[Task details]: Give again, word for word, every line below from the one that has "As1 Ga1 (F-43m), (110)" through the one that has "Mo (Im-3m), (110)", both included, and no others.

####################

Co (P6<sub>3</sub>/mmc), (0001) cleavage through a layer of interstitial H, 9.56 H per nm² or 1 per 2 primitive cells of the plane, neutral cell, cut between atomic planes 1.98 Å apart
functional: RPBE on rescaled PBEsol geometries
change in the relaxed work of separation per H atom (its segregation energy from the crystal to the new surface, negative if it embrittles): -0.61 eV
relative change in the relaxed work of separation (from the pure crystal's): -23.6 %

Ru (P6<sub>3</sub>/mmc), (0001) cleavage through a layer of interstitial H, 15.79 H per nm² or 1 per primitive cell of the plane, neutral cell, cut between atomic planes 2.13 Å apart
functional: PBEsol on rescaled r2SCAN geometries
change in the relaxed work of separation per H atom (its segregation energy from the crystal to the new surface, negative if it embrittles): -0.84 eV
relative change in the relaxed work of separation (from the pure crystal's): -35.8 %

Al2O3 (R-3c), cleavage through a sheet of interstitial H in the (01-12) plane, corundum-type structure, 8.2 H per nm² or 2 per primitive cell of the plane, neutral cell, cut between atomic planes 1.35 Å apart, with O outermost on both sides
functional: PBEsol on rescaled r2SCAN geometries
remark: not checked against measurements; may depend on the slab's thickness
change in the relaxed work of separation per H atom (its segregation energy from the crystal to the new surface, negative if it embrittles): -1.51 eV
relative change in the relaxed work of separation (from the pure crystal's): -53.5 %
relaxed work of separation (both faces together): 1.71 J/m²

As1 Ga1 (F-43m), (110) cleavage through a layer of interstitial H, 8.8 H per nm² or 2 per primitive cell of the plane, neutral cell, cut between atomic planes 2.00 Å apart, with Ga and As outermost on both sides
functional: PBEsol on rescaled r2SCAN geometries
remark: not checked against measurements; the guests' form in the crystal is probably only metastable
change in the relaxed work of separation per H atom (its segregation energy from the crystal to the new surface, negative if it embrittles): -0.54 eV
relative change in the relaxed work of separation (from the pure crystal's): -55.3 %
relaxed work of separation (both faces together): 0.617 J/m²

Cu (Fm-3m), (111) cleavage through a layer of interstitial H, 36.17 H per nm² or 2 per primitive cell of the plane, neutral cell, cut between atomic planes 2.06 Å apart
functional: r²SCAN
remark: the guests by themselves already part the crystal
change in the relaxed work of separation per H atom (its segregation energy from the crystal to the new surface, negative if it embrittles): -0.53 eV
relative change in the relaxed work of separation (from the pure crystal's): -97.3 %

Mo (Im-3m), (110) cleavage through a layer of interstitial H, 3.56 H per nm² or 1 per 4 primitive cells of the plane, neutral cell, cut between atomic planes 2.23 Å apart
functional: r2SCAN+rVV10 on r2SCAN geometries
change in the relaxed work of separation per H atom (its segregation energy from the crystal to the new surface, negative if it embrittles): -1.40 eV
relative change in the relaxed work of separation (from the pure crystal's): -11.9 %

Si (Fd-3m), cleavage through a sheet of interstitial H in the (111) plane, 7.8 H per nm² or 1 per primitive cell of the plane, neutral cell, cut between atomic planes 2.36 Å apart
functional: HSE06 on r2SCAN geometries
remark: not checked against measurements; the guests' form in the crystal is probably only metastable
change in the relaxed work of separation per H atom (its segregation energy from the crystal to the new surface, negative if it embrittles): -2.61 eV
relative change in the relaxed work of separation (from the pure crystal's): -101.9 %
relaxed work of separation (both faces together): -0.062 J/m²

Al (Fm-3m), (111) cleavage through a layer of interstitial H, 7.26 H per nm² or 1 per 2 primitive cells of the plane, neutral cell, cut between atomic planes 2.30 Å apart
functional: PBEsol on rescaled r2SCAN geometries
change in the relaxed work of separation per H atom (its segregation energy from the crystal to the new surface, negative if it embrittles): -0.51 eV
relative change in the relaxed work of separation (from the pure crystal's): -29.9 %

####################

[Output for this task]:
As1 Ga1 (F-43m), (110) cleavage through a layer of interstitial H, 8.8 H per nm² or 2 per primitive cell of the plane, neutral cell, cut between atomic planes 2.00 Å apart, with Ga and As outermost on both sides
functional: PBEsol on rescaled r2SCAN geometries
remark: not checked against measurements; the guests' form in the crystal is probably only metastable
change in the relaxed work of separation per H atom (its segregation energy from the crystal to the new surface, negative if it embrittles): -0.54 eV
relative change in the relaxed work of separation (from the pure crystal's): -55.3 %
relaxed work of separation (both faces together): 0.617 J/m²

Cu (Fm-3m), (111) cleavage through a layer of interstitial H, 36.17 H per nm² or 2 per primitive cell of the plane, neutral cell, cut between atomic planes 2.06 Å apart
functional: r²SCAN
remark: the guests by themselves already part the crystal
change in the relaxed work of separation per H atom (its segregation energy from the crystal to the new surface, negative if it embrittles): -0.53 eV
relative change in the relaxed work of separation (from the pure crystal's): -97.3 %

Mo (Im-3m), (110) cleavage through a layer of interstitial H, 3.56 H per nm² or 1 per 4 primitive cells of the plane, neutral cell, cut between atomic planes 2.23 Å apart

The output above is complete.